WHAT TO PRODUCE
From the first line to the last, repeat the data below exactly.
Segment Start: DATASET CONTENT
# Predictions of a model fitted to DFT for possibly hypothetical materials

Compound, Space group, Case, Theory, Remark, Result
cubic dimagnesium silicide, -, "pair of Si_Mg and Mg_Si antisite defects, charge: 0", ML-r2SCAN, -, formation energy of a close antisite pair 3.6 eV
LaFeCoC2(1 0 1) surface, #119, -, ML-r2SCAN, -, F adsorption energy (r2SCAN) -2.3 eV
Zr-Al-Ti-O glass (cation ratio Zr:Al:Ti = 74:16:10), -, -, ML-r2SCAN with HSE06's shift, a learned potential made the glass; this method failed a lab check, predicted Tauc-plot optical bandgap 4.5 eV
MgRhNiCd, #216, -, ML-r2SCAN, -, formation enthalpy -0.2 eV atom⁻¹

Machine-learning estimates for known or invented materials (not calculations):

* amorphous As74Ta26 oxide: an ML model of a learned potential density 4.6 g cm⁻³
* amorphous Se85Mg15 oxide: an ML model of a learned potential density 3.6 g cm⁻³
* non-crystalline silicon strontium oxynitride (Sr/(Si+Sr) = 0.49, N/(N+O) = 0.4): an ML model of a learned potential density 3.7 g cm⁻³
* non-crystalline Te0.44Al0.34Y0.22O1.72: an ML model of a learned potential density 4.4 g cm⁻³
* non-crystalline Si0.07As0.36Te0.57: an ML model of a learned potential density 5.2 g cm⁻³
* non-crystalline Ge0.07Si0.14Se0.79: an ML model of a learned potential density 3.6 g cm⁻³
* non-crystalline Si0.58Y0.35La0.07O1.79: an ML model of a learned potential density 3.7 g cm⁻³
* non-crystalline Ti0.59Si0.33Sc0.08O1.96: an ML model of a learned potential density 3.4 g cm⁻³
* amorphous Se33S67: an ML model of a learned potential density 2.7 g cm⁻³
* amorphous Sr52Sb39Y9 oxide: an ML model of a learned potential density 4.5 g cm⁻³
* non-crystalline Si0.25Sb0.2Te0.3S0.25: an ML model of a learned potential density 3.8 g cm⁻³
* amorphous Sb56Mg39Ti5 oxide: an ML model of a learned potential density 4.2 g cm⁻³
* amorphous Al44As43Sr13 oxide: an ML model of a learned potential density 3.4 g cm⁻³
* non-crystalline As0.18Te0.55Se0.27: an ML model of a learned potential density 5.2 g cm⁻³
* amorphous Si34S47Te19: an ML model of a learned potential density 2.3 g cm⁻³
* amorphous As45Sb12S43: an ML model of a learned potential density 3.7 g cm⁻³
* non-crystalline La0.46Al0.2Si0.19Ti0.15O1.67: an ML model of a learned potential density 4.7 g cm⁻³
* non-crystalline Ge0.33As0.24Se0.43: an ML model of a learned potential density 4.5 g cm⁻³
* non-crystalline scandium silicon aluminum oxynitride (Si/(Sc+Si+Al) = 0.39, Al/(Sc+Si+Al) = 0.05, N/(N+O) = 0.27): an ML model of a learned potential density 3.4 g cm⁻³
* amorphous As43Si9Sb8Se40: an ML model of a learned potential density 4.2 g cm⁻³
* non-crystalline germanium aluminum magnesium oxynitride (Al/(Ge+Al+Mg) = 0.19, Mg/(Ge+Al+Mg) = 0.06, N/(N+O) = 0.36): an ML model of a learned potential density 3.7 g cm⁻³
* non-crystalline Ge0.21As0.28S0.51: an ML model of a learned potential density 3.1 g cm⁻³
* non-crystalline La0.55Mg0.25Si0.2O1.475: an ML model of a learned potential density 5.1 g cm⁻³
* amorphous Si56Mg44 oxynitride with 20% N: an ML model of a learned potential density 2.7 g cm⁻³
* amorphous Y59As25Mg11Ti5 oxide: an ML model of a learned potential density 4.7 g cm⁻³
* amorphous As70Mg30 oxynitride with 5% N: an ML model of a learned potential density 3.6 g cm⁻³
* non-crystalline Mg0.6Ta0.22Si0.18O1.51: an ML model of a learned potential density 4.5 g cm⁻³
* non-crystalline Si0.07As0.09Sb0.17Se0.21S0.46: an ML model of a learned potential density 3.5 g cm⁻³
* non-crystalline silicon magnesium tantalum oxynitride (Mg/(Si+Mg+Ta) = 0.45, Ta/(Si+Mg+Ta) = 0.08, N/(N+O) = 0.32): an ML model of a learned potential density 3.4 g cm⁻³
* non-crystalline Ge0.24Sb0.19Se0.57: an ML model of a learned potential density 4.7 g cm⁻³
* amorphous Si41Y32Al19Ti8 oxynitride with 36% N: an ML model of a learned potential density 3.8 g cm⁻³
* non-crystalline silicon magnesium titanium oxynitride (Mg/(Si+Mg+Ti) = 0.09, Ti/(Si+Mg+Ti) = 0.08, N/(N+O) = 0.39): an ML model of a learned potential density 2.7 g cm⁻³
Segment End: DATASET CONTENT
RESPONSE FOR THIS EXERCISE
# Predictions of a model fitted to DFT for possibly hypothetical materials

Compound, Space group, Case, Theory, Remark, Result
cubic dimagnesium silicide, -, "pair of Si_Mg and Mg_Si antisite defects, charge: 0", ML-r2SCAN, -, formation energy of a close antisite pair 3.6 eV
LaFeCoC2(1 0 1) surface, #119, -, ML-r2SCAN, -, F adsorption energy (r2SCAN) -2.3 eV
Zr-Al-Ti-O glass (cation ratio Zr:Al:Ti = 74:16:10), -, -, ML-r2SCAN with HSE06's shift, a learned potential made the glass; this method failed a lab check, predicted Tauc-plot optical bandgap 4.5 eV
MgRhNiCd, #216, -, ML-r2SCAN, -, formation enthalpy -0.2 eV atom⁻¹

Machine-learning estimates for known or invented materials (not calculations):

* amorphous As74Ta26 oxide: an ML model of a learned potential density 4.6 g cm⁻³
* amorphous Se85Mg15 oxide: an ML model of a learned potential density 3.6 g cm⁻³
* non-crystalline silicon strontium oxynitride (Sr/(Si+Sr) = 0.49, N/(N+O) = 0.4): an ML model of a learned potential density 3.7 g cm⁻³
* non-crystalline Te0.44Al0.34Y0.22O1.72: an ML model of a learned potential density 4.4 g cm⁻³
* non-crystalline Si0.07As0.36Te0.57: an ML model of a learned potential density 5.2 g cm⁻³
* non-crystalline Ge0.07Si0.14Se0.79: an ML model of a learned potential density 3.6 g cm⁻³
* non-crystalline Si0.58Y0.35La0.07O1.79: an ML model of a learned potential density 3.7 g cm⁻³
* non-crystalline Ti0.59Si0.33Sc0.08O1.96: an ML model of a learned potential density 3.4 g cm⁻³
* amorphous Se33S67: an ML model of a learned potential density 2.7 g cm⁻³
* amorphous Sr52Sb39Y9 oxide: an ML model of a learned potential density 4.5 g cm⁻³
* non-crystalline Si0.25Sb0.2Te0.3S0.25: an ML model of a learned potential density 3.8 g cm⁻³
* amorphous Sb56Mg39Ti5 oxide: an ML model of a learned potential density 4.2 g cm⁻³
* amorphous Al44As43Sr13 oxide: an ML model of a learned potential density 3.4 g cm⁻³
* non-crystalline As0.18Te0.55Se0.27: an ML model of a learned potential density 5.2 g cm⁻³
* amorphous Si34S47Te19: an ML model of a learned potential density 2.3 g cm⁻³
* amorphous As45Sb12S43: an ML model of a learned potential density 3.7 g cm⁻³
* non-crystalline La0.46Al0.2Si0.19Ti0.15O1.67: an ML model of a learned potential density 4.7 g cm⁻³
* non-crystalline Ge0.33As0.24Se0.43: an ML model of a learned potential density 4.5 g cm⁻³
* non-crystalline scandium silicon aluminum oxynitride (Si/(Sc+Si+Al) = 0.39, Al/(Sc+Si+Al) = 0.05, N/(N+O) = 0.27): an ML model of a learned potential density 3.4 g cm⁻³
* amorphous As43Si9Sb8Se40: an ML model of a learned potential density 4.2 g cm⁻³
* non-crystalline germanium aluminum magnesium oxynitride (Al/(Ge+Al+Mg) = 0.19, Mg/(Ge+Al+Mg) = 0.06, N/(N+O) = 0.36): an ML model of a learned potential density 3.7 g cm⁻³
* non-crystalline Ge0.21As0.28S0.51: an ML model of a learned potential density 3.1 g cm⁻³
* non-crystalline La0.55Mg0.25Si0.2O1.475: an ML model of a learned potential density 5.1 g cm⁻³
* amorphous Si56Mg44 oxynitride with 20% N: an ML model of a learned potential density 2.7 g cm⁻³
* amorphous Y59As25Mg11Ti5 oxide: an ML model of a learned potential density 4.7 g cm⁻³
* amorphous As70Mg30 oxynitride with 5% N: an ML model of a learned potential density 3.6 g cm⁻³
* non-crystalline Mg0.6Ta0.22Si0.18O1.51: an ML model of a learned potential density 4.5 g cm⁻³
* non-crystalline Si0.07As0.09Sb0.17Se0.21S0.46: an ML model of a learned potential density 3.5 g cm⁻³
* non-crystalline silicon magnesium tantalum oxynitride (Mg/(Si+Mg+Ta) = 0.45, Ta/(Si+Mg+Ta) = 0.08, N/(N+O) = 0.32): an ML model of a learned potential density 3.4 g cm⁻³
* non-crystalline Ge0.24Sb0.19Se0.57: an ML model of a learned potential density 4.7 g cm⁻³
* amorphous Si41Y32Al19Ti8 oxynitride with 36% N: an ML model of a learned potential density 3.8 g cm⁻³
* non-crystalline silicon magnesium titanium oxynitride (Mg/(Si+Mg+Ti) = 0.09, Ti/(Si+Mg+Ti) = 0.08, N/(N+O) = 0.39): an ML model of a learned potential density 2.7 g cm⁻³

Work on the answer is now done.